> _Problem statement_
Every line below between the line holding "With r2SCAN-D4//ωB97X-D3(BJ), we" and the line holding "Calculations on gaseous GeMe3(CF3)", inclusive, should be repeated exactly, and all other lines omitted.

> _Dataset records_
Computed values

With r2SCAN+rVV10 on rescaled r2SCAN geometries, we obtain for interstitial H in TiSi (Pnma) (under 1 bar of H2, if no compound forms) (remark: not checked against measurements) a log10 of the solubility in H atoms per host atom (100 °C) of -6.0, a log10 of the solubility in H atoms per host atom (400 °C) of -5.0 and a log10 of the solubility in H atoms per host atom (800 °C) of -4.5.
With transition-state theory on rev-vdW-DF2//r2SCAN+rVV10, we obtain for the reaction Hf(NMe2)4 → Hf(NMe2)3* + NMe2* (Hf(NMe2)4 = tetrakis(dimethylamido)hafnium) at a full inhibitor layer of iodoethane (bound by EtI → C2H5* + I*; 2.7 per nm²), less one molecule per cell, on Cu(111) (clean surface) (cell footprint 1.48 nm², gas pressure set to 10 Pa) (remark: not checked against measurements; the inhibitors move aside, over an unknown barrier; the product can fall back, so it assumes a further step that takes 1 s; with estimated vibrations) a log10 of the net rate per site in s⁻¹, ignoring competing reactions (150 °C) of -24.1, a log10 of the net rate per site in s⁻¹, ignoring competing reactions (250 °C) of -23.1 and a log10 of the net rate per site in s⁻¹, ignoring competing reactions (350 °C) of -22.3.
With rev-vdW-DF2//r2SCAN+rVV10, we obtain for the ligand transfer F* + SiCl2(CH3)2 → Cl* + SiFCl(CH3)2, which hands Cl to a top Y atom (originally bonded to 8 F) on YF3(010) facet (1.66 nm² surface cell) (remark: r2SCAN+rVV10 missed its lab check on barriers; a higher saddle may lie on the way; the saddle covers only a later part of the step) an activation barrier (from the adsorbed state) of 0.62 eV, a transition-state energy (relative to the separated reactants) of 0.16 eV and an overall barrier (largest rise from any state to a later one, desorption included) of 0.62 eV.
Calculations on an O atom (bonded to 1 In and 3 Zn; 3.46 Å from the defect) at an O vacancy holding two H (charge +2; as one H on metal and a hydroxyl; the missing O was bonded to 2 In, 1 Ga and 1 Zn; nearest metals Zn at 2.0 Å, Ga at 2.1 Å, In at 2.6 Å, In at 2.7 Å and Ga at 3.3 Å) in amorphous InGaZnO4 of low density (4.75 g/cm³) with r2SCAN (remark: not checked against measurements; a learned potential made the glass; without the cell's charged background, about 0.2 eV higher per unit of positive charge; with the core hole its sign may differ) yield an initial-state O 1s binding-energy shift (relative to its element's mean in the defect-free film) of 0.19 eV and an initial-state O 1s binding-energy shift (relative to the same atom without the defect) of 0.42 eV.
Calculations on the reaction Si-H + H2O → Si-OH + H2 of one molecule with one Si-H bond in H12Si108 model of a-Si:H with 10% H (at one 1.5 Å bond picked for a low transition state, with the attacked Si bonded to H at 1.50, Si at 2.30, Si at 2.32 and Si at 2.32 Å, and the leaving H to 1 Si) with r2SCAN+rVV10 (remark: a learned potential made the glass; some cells of the glass have a lower form) yield a zero-point correction to the energy of the molecule beside the bond before it reacts (relative to the free gas and the empty glass) of 0.03 eV, a zero-point correction to the transition-state energy (relative to the free gas and the empty glass) of -0.06 eV and a zero-point correction to the reaction energy (from the free gas and the empty glass, with the by-product removed to the gas) of -0.15 eV.
With harmonic transition-state theory on optB88-vdW//rev-vdW-DF2, we obtain for the reaction Al(C2H5)3* → Al(C2H5)2* + C2H5* on Al/Ni-terminated NiAl(110) precovered with 6.4 CO per nm² (surface cell area 0.94 nm²) (remark: the same calculation in rev-vdW-DF2 missed its lab check on clean surfaces' barriers; the saddle has no imaginary mode on a rigid slab; may be too fast, as any rise to the separated fragments isn't counted) a log10 of the forward rate constant in s⁻¹ (200 °C) of 5.9, a log10 of the forward rate constant in s⁻¹ (300 °C) of 6.8, a log10 of the forward rate constant in s⁻¹ (400 °C) of 7.3 and a log10 of the reaction probability per collision from the gas (300 °C, if the layer doesn't block it) of -3.3.
Calculations on Ru on B's site in Al7BN8 (Cm) (an ordered alloy) with r2SCAN with HSE06 band edges yield a lowest stable charge of -2 e.
With LAK on r2SCAN geometries, we obtain for an O atom (bonded to 2 In and 1 Ga; 2.97 Å from the defect) at interstitial H (charge -1; as H on metal; nearest metals Ga at 1.6 Å, In at 2.1 Å, Ga at 2.9 Å, Ga at 3.3 Å and Ga at 3.7 Å) in amorphous oxide with a metal composition of In:Ga:Zn = 2:1:1 (remark: such values missed their lab check; a learned potential made the glass; usually not the lowest form at this charge; includes a lasting rearrangement of the glass) a quadrupole coupling C_Q of ¹⁷O of 4.35 MHz.
With ωB97M-V//ωB97X-D3(BJ), we obtain for dissociative electron attachment to gas-phase CHFClI yielding I⁻ and CHFCl (remark: not checked against measurements) a thermochemical threshold energy at 0 K of -0.92 eV.
With PBE0-D3(BJ)//ωB97X-D3(BJ), we obtain for the gas-phase electron-impact dissociative ionization e + SiBrI3 → SiBrI2⁺ + I + 2e (remark: not checked against measurements) a thermochemical threshold energy at 0 K of 10.23 eV.
With PBE0-D3(BJ)//ωB97X-D3(BJ), we obtain for the polar dissociation of an isolated MoHCl4 molecule to MoHCl3⁺ and Cl⁻ by electron impact (remark: not checked against measurements) a thermochemical threshold energy at 0 K of 7.73 eV.
Calculations on a free-standing (100) film of 5 cation layers cut from body-centred tetragonal (P42/mnm) AlN (pristine surface, indexed using lattice parameters 5.3, 5.3 and 3.1 Å) with one-shot HSE06 on r2SCAN+rVV10 orbitals and geometries (remark: this method missed its lab check; the k-mesh can miss a band edge) yield an ionisation energy (from the bulk band edge, mean of both faces) of 6.79 eV.
With r2SCAN+rVV10, we obtain for a tungsten adatom on silver (111) (remark: this method missed its lab check on metal adatoms) an adsorption energy from the free atom (negative if bound) of -2.347 eV.
Calculations on the gas-phase dissociation Hdmap → (CH3)2NCH2CHCH3 + OH (parent molecule: 1-dimethylamino-2-propanol) with PBE0-D3(BJ)//ωB97X-D3(BJ) (remark: not checked against measurements) yield a bond dissociation energy at 0 K of 3.97 eV.
With PBEsol, we obtain for rutile TiO2 with 1 Al for Ti and 1 Ta for Ti in 8 formula units (lowest arrangement found, (001) film at -2% biaxial strain, space group Cm, the ideal rutile cell's axes a ≤ b, single domain at 0 K and fixed strain) (remark: the same calculation in r2SCAN+rVV10 missed its lab check; the cell is polar, so this may be a frozen ferroelectric's response; r2SCAN+rVV10 missed a lab check of how strain shifts anatase's soft mode; undoped rutile TiO2 comes out much too soft) a polarization induced by 1 MV/cm (normal to the film, in the softer sense) of 8.93 μC/cm² and an energy density stored at 1 MV/cm (normal to the film, in the softer sense) of 4.45 J/cm³.
Calculations on the reaction Ti(CH3CH(CH2)CH3)(N(CH3)2)2Cl* → Ti(N(CH3)2)2Cl* + CH3CH(CH2)CH3* on Al-terminated Al3Ti(110) with RPBE//rev-vdW-DF2 (remark: this method puts whole depositions too far uphill) yield a reaction energy (each species adsorbed separately) of -0.95 eV.
Calculations on a neutral Ge atom on Si's site in hydrogen-covered (11-20) surface of 4H-SiC (1.07 nm² supercell) with r2SCAN+rVV10 (remark: this method missed its lab check) yield a segregation energy from the fifth atomic layer to the top atomic layer (negative if favourable) of -0.21 eV, a segregation energy from the fifth atomic layer to the second atomic layer (negative if favourable) of -0.02 eV, a segregation energy from the fifth atomic layer to the third atomic layer (negative if favourable) of -0.01 eV and a segregation energy from the fifth atomic layer to the fourth atomic layer (negative if favourable) of 0.00 eV.
With r2SCAN+rVV10, we obtain for one He atom in glassy SiO2 (single-cell bottleneck in a ring containing 7 silicon and 7 oxygen atoms, center-to-nearest-atom distance 2.12 Å in the pristine glass, closest approach 2.35 Å between He and O, evaluated at the transition state) (remark: a learned potential made the glass) a Bader charge of He of -0.02 e, a largest displacement of an atom of the glass of 0.31 Å and a strain energy of the glass of 0.05 eV.
Calculations on a Ga atom (bonded to 4 O; 3.23 Å from the defect) at an O vacancy holding two H (charge 0; as two H on metals; the missing O was bonded to 4 Ga; nearest metals Ga at 1.8 Å, Ga at 2.1 Å, Ga at 2.2 Å, Ga at 2.3 Å and Ga at 3.2 Å) in non-crystalline Ga2O3 with r2SCAN (remark: such values missed their lab check; a learned potential made the glass) yield a quadrupole coupling C_Q of ⁷¹Ga of 24.1 MHz and a field-gradient asymmetry η of 0.50.
Calculations on a Ga atom (neighbours O at 1.77, 1.84 and 1.93 Å; nearest metal Ga at 2.82 Å; 1.97 Å from the defect) with the most spin in its sphere at an O vacancy (charge +1; the missing O was bonded to 1 In and 2 Ga; nearest metals Ga at 1.5 Å, Ga at 2.0 Å, In at 2.5 Å, Ga at 3.3 Å and Ga at 3.6 Å) in amorphous InGaO_x (In/Ga = 1/5) with HSE06 on r2SCAN geometries (remark: a learned potential made the glass; this form is never the stable one in HSE06) yield a net s spin on the atom (in its PAW sphere) of 0.067 electrons, a net p spin on the atom (in its PAW sphere) of 0.097 electrons and a net d spin on the atom (in its PAW sphere) of 0.013 electrons.
Calculations on the RuCl4* + H* -> RuCl3* + HCl* step on the Ru/Si-terminated CsCl-type RuSi(110) slab with optB88-vdW//rev-vdW-DF2 (remark: this method puts whole depositions too far uphill) yield a reaction energy (each species adsorbed separately) of 0.74 eV.
Calculations on P42/nmc-phase ZrO2 with 3.12% Si cation substitution and uncompensated vacancies on 3.12% of the O sites (fully relaxed, single Zr31SiO62 SQS) with r2SCAN+rVV10 yield a density of 6.009 g/cm³ and an effective polar phonon frequency of 236 cm-1.
Calculations on bond scission in Ni(PF3)4* to give Ni(PF3)3* and PF3* on the NiSi(111) slab terminated by Ni and Si and precovered with silicon at 13.0 atoms/nm² (surface cell area 1.54 nm²) with harmonic transition-state theory on RPBE//rev-vdW-DF2 (remark: the surface itself rearranges; the search may have missed a lower arrangement of the layer; the reactant is unbound in this method, so this means little) yield a log10 of the forward rate constant in s⁻¹ (200 °C) of 1.1, a log10 of the forward rate constant in s⁻¹ (300 °C) of 3.1 and a log10 of the forward rate constant in s⁻¹ (400 °C) of 4.6.
Calculations on CH2CHCHC* → CHCHCHC* + H* on the Al-terminated RuAl(100) surface with harmonic transition-state theory on r2SCAN+rVV10//rev-vdW-DF2 (remark: the same calculation in rev-vdW-DF2 missed its lab check on barriers) yield a log10 of the forward rate constant in s⁻¹ (200 °C) of 2.6, a log10 of the forward rate constant in s⁻¹ (300 °C) of 4.5, a log10 of the forward rate constant in s⁻¹ (400 °C) of 5.9 and a log10 of the backward rate constant in s⁻¹ (300 °C, per site at unit coverages) of 8.6.
Calculations on chromium substituting for silicon (CrSi) in zincblende GeSi (ordered configuration, charge state 0, spin S = 2/2, n_def = 1 × 10²⁰ cm⁻³) with HSE06 (partly with r2SCAN force constants) + T-matrix and Boltzmann transport (remark: the same calculation in r2SCAN missed its lab check; leaves out scattering by the defect's spin or reorientation; from a small supercell, whose images affect the defect strongly; the real, disordered material conducts heat much less well) yield a lattice thermal conductivity at 300 K (with only the defect's mass change) of 116 W/(m K) and a lattice thermal conductivity at 300 K (with only the defect's force-constant change) of 48.7 W/(m K).
With r2SCAN+rVV10, we obtain for the reaction CF3COOH → C2OF3* + O* + H* (in which further bonds part too) on bare W(110) (1.13 nm² cell) (remark: this method missed its lab check on barriers) an activation barrier (from the adsorbed state) of 0.64 eV and a transition-state energy (relative to the separated reactants) of -1.86 eV.
With PBEsol ΔSCF on r2SCAN+rVV10 geometries, we obtain for an O atom (in C2H4O2; bonded to C, and to Si of the surface) of reacted acetic acid (inserted into a surface Si-Si bond) on Si(100)-(2×1), with one NH2 and one H on each dimer, and every NH2 on the same side of the row (coverage 0.85 per nm²) (remark: not checked against measurements; other products may be lower) a core-level O 1s binding-energy shift (relative to O bonded to C in gaseous AcOH) of -2.37 eV.
With optB88-vdW//rev-vdW-DF2, we obtain for SiBrCl2* → SiBrCl* + Cl* on the Si-terminated Mo3Si(110) surface (remark: not checked against measurements) a reaction energy (each species adsorbed separately) of 0.15 eV.
With r2SCAN-D4//ωB97X-D3(BJ), we obtain for the production of NH2⁻ plus SiH2(NH2) by dissociative attachment of a free electron to vapor-phase SiH2(NH2)2 (remark: not checked against measurements) a thermochemical threshold energy at 0 K of 3.71 eV.
Calculations on gaseous C3F6 (name: hexafluoropropene) with ωB97X-D3(BJ) yield a zero-point energy of 0.946 eV.
Calculations on gaseous GeMe3(CF3) (name: trimethyl(trifluoromethyl)germane) with PBE0-D3(BJ)//ωB97X-D3(BJ) (remark: not checked against measurements) yield a vertical ionization energy of 10.50 eV and an adiabatic ionization energy of 9.23 eV.
With RPBE, we obtain for Zr vacancy in ZrAl (Cmcm) (remark: not checked against measurements; its lowest form is Al vacancy plus Al on Zr's site) a binding energy (positive if they attract) (Al vacancy and Al on Zr's site) of 0.56 eV.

> _Solution_
With r2SCAN-D4//ωB97X-D3(BJ), we obtain for the production of NH2⁻ plus SiH2(NH2) by dissociative attachment of a free electron to vapor-phase SiH2(NH2)2 (remark: not checked against measurements) a thermochemical threshold energy at 0 K of 3.71 eV.
Calculations on gaseous C3F6 (name: hexafluoropropene) with ωB97X-D3(BJ) yield a zero-point energy of 0.946 eV.
Calculations on gaseous GeMe3(CF3) (name: trimethyl(trifluoromethyl)germane) with PBE0-D3(BJ)//ωB97X-D3(BJ) (remark: not checked against measurements) yield a vertical ionization energy of 10.50 eV and an adiabatic ionization energy of 9.23 eV.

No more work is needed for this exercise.